Look below for the line that contains "of 0.72 eV.", then copy it and each following line exactly, through and including the line that contains "defects (positive if bound) of 0.47 eV.".

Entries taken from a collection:
# # # # # # #

Estimated by a model fitted to DFT

According to estimated HSE06, S on Mo's site next to Se on S's site in 2H-MoS2 in P63/mmc has a complex binding energy for S$_{\mathrm{Mo}}^{2-}$ + Se$_{\mathrm{S}}^{0}$ → (S$_{\mathrm{Mo}}$–Se$_{\mathrm{S}}$)$^{2-}$ (positive if bound) of 0.1 eV.

According to ML-predicted HSE06, K on Ga's site next to Na on Ga's site in β-Ga2O3 in C2/m has a complex binding energy for K$_{\mathrm{Ga}}^{0}$ + Na$_{\mathrm{Ga}}^{0}$ → (K$_{\mathrm{Ga}}$–Na$_{\mathrm{Ga}}$)$^{0}$ (positive if bound) of 2.14 eV.

According to ML-HSE06, the Ca$_{\mathrm{Zr}}$–O$_{\mathrm{i}}$ pair in baddeleyite (ZrO$_2$) has a complex binding energy for Fermi level at the host's own trapped hole's level (positive if bound) of 0.47 eV.

According to surrogate HSE06, the I$_{\mathrm{F}}$–H$_{\mathrm{i}}$ pair in fluorite CaF$_2$ has a complex binding energy for I$_{\mathrm{F}}^{0}$ + H$_{\mathrm{i}}^{1+}$ → (I$_{\mathrm{F}}$–H$_{\mathrm{i}}$)$^{1+}$ (positive if bound) of 1.05 eV.

According to ML-estimated HSE06, the O$_{\mathrm{Ge}}$–Vac$_{\mathrm{Ge}}$ pair in zincblende SiGe (an ordered alloy) has a complex binding energy for neutral defects (positive if bound) of 1.8 eV.

According to ML-HSE06, the Si$_{\mathrm{Al}}$–Li$_{\mathrm{i}}$ pair in wurtzite AlN in P6$_3$mc has a complex binding energy for Si$_{\mathrm{Al}}^{1+}$ + Li$_{\mathrm{i}}^{1+}$ → (Si$_{\mathrm{Al}}$–Li$_{\mathrm{i}}$)$^{2+}$ (positive if bound) of -0.57 eV.

At the ML-estimated HSE06 level, the B$_{\mathrm{Si}}$–Te$_{\mathrm{C}}$ pair in 4H-SiC shows a complex binding energy for E$_F$ at the VBM (positive if bound) of 2.15 eV.

According to surrogate HSE06, the F$_{\mathrm{i}}$–Ga$_{\mathrm{i}}$ pair in α-GaN has a complex binding energy for E$_F$ at the CBM (positive if bound) of 1.11 eV.

At the ML-predicted HSE06 level, the Al$_{\mathrm{Cd}}$–F$_{\mathrm{Te}}$ pair in zincblende CdTe shows a complex binding energy for neutral defects (positive if bound) of 0.72 eV.

At the ML-HSE06 level, interstitial H next to interstitial Li in InGaZnO4 in P2/m (an ordered alloy) shows a complex binding energy for neutral defects (positive if bound) of -0.17 eV.

According to ML-estimated HSE06, the W$_{\mathrm{B}}$–W$_{\mathrm{B}}$ pair in cubic BAs has a complex binding energy for neutral defects (positive if bound) of 0.68 eV.

At the surrogate HSE06 level, the Sn$_{\mathrm{Y}}$–Ta$_{\mathrm{Y}}$ pair in cubic Y$_2$O$_3$ in Ia-3 shows a complex binding energy for Sn$_{\mathrm{Y}}^{1-}$ + Ta$_{\mathrm{Y}}^{1+}$ → (Sn$_{\mathrm{Y}}$–Ta$_{\mathrm{Y}}$)$^{0}$ (positive if bound) of 0.74 eV.

According to surrogate HSE06, the Mg$_{\mathrm{Si}}$–O$_{\mathrm{i}}$ pair in diamond cubic Si in Fd-3m has a complex binding energy for Mg$_{\mathrm{Si}}^{0}$ + O$_{\mathrm{i}}^{0}$ → (Mg$_{\mathrm{Si}}$–O$_{\mathrm{i}}$)$^{0}$ (positive if bound) of 1.26 eV.

According to surrogate HSE06, the P$_{\mathrm{Ge}}$–Se$_{\mathrm{Ge}}$ pair in diamond-cubic Ge has a complex binding energy for neutral defects (positive if bound) of 0.47 eV.

At the ML-predicted HSE06 level, the Ca$_{\mathrm{Al}}$–F$_{\mathrm{O}}$ pair in alpha-Al$_2$O$_3$ in R-3c shows a complex binding energy for Ca$_{\mathrm{Al}}^{1-}$ + F$_{\mathrm{O}}^{1-}$ → (Ca$_{\mathrm{Al}}$–F$_{\mathrm{O}}$)$^{2-}$ (positive if bound) of 0.55 eV.

According to ML-estimated HSE06, the Cl$_{\mathrm{O}}$–S$_{\mathrm{O}}$ pair in cuprite Cu$_2$O has a complex binding energy for Cl$_{\mathrm{O}}^{1-}$ + S$_{\mathrm{O}}^{0}$ → (Cl$_{\mathrm{O}}$–S$_{\mathrm{O}}$)$^{1-}$ (positive if bound) of -0.07 eV.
Machine-learning estimates, not calculations

wurtzite GaN (space group P6_3mc), Li–Sn defect pair (LiGa–SnGa) | surrogate HSE06 | binding energy (energy cost of separating the pair) for Li_Ga^2- + Sn_Ga^+ -> (Li_Ga–Sn_Ga)^- 1.01 eV
sapphire (Al2O3), C–vacancy defect pair (CO–VAl) | estimated HSE06 | binding energy (energy cost of separating the pair) for C_O^0 + V_Al^3- -> (C_O–V_Al)^3- 0.4 eV
β-Si3N4, As–H defect pair (As_Si–H_i) | estimated HSE06 | binding energy (energy cost of separating the pair) for As_Si^+ + H_i^- -> (As_Si–H_i)^0 1.71 eV
3C-SiC (space group F-43m), Be on Si's site next to interstitial Na | surrogate HSE06 | binding energy (energy cost of separating the pair) for Be_Si^- + Na_i^+ -> (Be_Si–Na_i)^0 1.1 eV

Machine-learning estimates, not calculations

Cu(111) on Al-ended Ti2AlC(0001) (211 MAX structure) was studied in surrogate r2SCAN+rVV10 (remark: this method has passed no lab check, and failed one on pairs that react), where its work of separation (WoS) equals 3.21 J m⁻². Ta(100) (Im-3m) deposited on In2Se3(10-10) (P61) was studied in surrogate r2SCAN+rVV10 (remark: this method failed a lab check: work of separation), where its work of interfacial separation equals 2.83 J m⁻². Sr2ZnN2(110) (I4/mmm) deposited on CsO(011) (Immm) was studied in surrogate r2SCAN+rVV10, where its work of interfacial separation equals 0.27 J m⁻². SrHg(110) (Pm-3m) deposited on Cu2GeSe3(010) (Cc) was studied in surrogate r2SCAN+rVV10 (remark: this method failed a lab check: work of separation), where its work of interfacial separation equals 1.83 J m⁻². Within surrogate r2SCAN+rVV10, the Ru(0001)/CrB-structured YSi(111) interface (remark: this method has passed no lab check, and failed one on pairs that react) is found to have a work of separation (WoS) of 3.56 J m⁻². Within surrogate r2SCAN+rVV10, CuGaS2(101) (I-42d) deposited on SnO2(100) (P42/mnm) is found to have a work of interfacial separation of 1.11 J m⁻². Within surrogate r2SCAN+rVV10, CaSnO3(010) (Pnma) deposited on SrZn2P2(10-11) (P-3m1) is found to have a work of interfacial separation of 1.34 J m⁻². Within surrogate r2SCAN+rVV10, Na2O(111) (Fm-3m) deposited on Bi4O7(010) (P-1) is found to have a work of interfacial separation of 1.28 J m⁻². Nb3Au(100) (Pm-3n) deposited on CuScO2(11-20) (P63/mmc) was studied in surrogate r2SCAN+rVV10 (remark: this method failed a lab check: work of separation), where its work of interfacial separation equals 2.17 J m⁻². Within surrogate r2SCAN+rVV10, SrTl(100) (Pm-3m) deposited on Cr(110) (Im-3m) is found to have a work of interfacial separation of 2.32 J m⁻². Ga(001) (Cmce) deposited on ScB2(10-11) (P6/mmm) was studied in surrogate r2SCAN+rVV10, where its work of interfacial separation equals 2.27 J m⁻². VNi3(101) (I4/mmm) deposited on BaAgSb(11-20) (P63/mmc) was studied in surrogate r2SCAN+rVV10 (remark: this method failed a lab check: work of separation), where its work of interfacial separation equals 2.5 J m⁻². RuAl(100) (Pm-3m) deposited on LaRh2(111) (Fd-3m) was studied in surrogate r2SCAN+rVV10, where its work of interfacial separation equals 3.67 J m⁻². Within surrogate r2SCAN+rVV10, Mn2Au(001) (I4/mmm) deposited on ScSi(111) (Cmcm) is found to have a work of interfacial separation of 2.61 J m⁻². Within surrogate r2SCAN+rVV10, TaSb2(10-1) (C2/m) deposited on Ni2Si(001) (Pnma) is found to have a work of interfacial separation of 2.47 J m⁻². CuAu(101) on Ta-ended TaN(10−12) (tungsten carbide structure) was studied in surrogate r2SCAN+rVV10 (remark: this method has passed no lab check, and failed one on pairs that react), where its work of separation (WoS) equals 3.58 J m⁻².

# # # # # # #

[Result of the exercise]
At the ML-predicted HSE06 level, the Al$_{\mathrm{Cd}}$–F$_{\mathrm{Te}}$ pair in zincblende CdTe shows a complex binding energy for neutral defects (positive if bound) of 0.72 eV.

At the ML-HSE06 level, interstitial H next to interstitial Li in InGaZnO4 in P2/m (an ordered alloy) shows a complex binding energy for neutral defects (positive if bound) of -0.17 eV.

According to ML-estimated HSE06, the W$_{\mathrm{B}}$–W$_{\mathrm{B}}$ pair in cubic BAs has a complex binding energy for neutral defects (positive if bound) of 0.68 eV.

At the surrogate HSE06 level, the Sn$_{\mathrm{Y}}$–Ta$_{\mathrm{Y}}$ pair in cubic Y$_2$O$_3$ in Ia-3 shows a complex binding energy for Sn$_{\mathrm{Y}}^{1-}$ + Ta$_{\mathrm{Y}}^{1+}$ → (Sn$_{\mathrm{Y}}$–Ta$_{\mathrm{Y}}$)$^{0}$ (positive if bound) of 0.74 eV.

According to surrogate HSE06, the Mg$_{\mathrm{Si}}$–O$_{\mathrm{i}}$ pair in diamond cubic Si in Fd-3m has a complex binding energy for Mg$_{\mathrm{Si}}^{0}$ + O$_{\mathrm{i}}^{0}$ → (Mg$_{\mathrm{Si}}$–O$_{\mathrm{i}}$)$^{0}$ (positive if bound) of 1.26 eV.

According to surrogate HSE06, the P$_{\mathrm{Ge}}$–Se$_{\mathrm{Ge}}$ pair in diamond-cubic Ge has a complex binding energy for neutral defects (positive if bound) of 0.47 eV.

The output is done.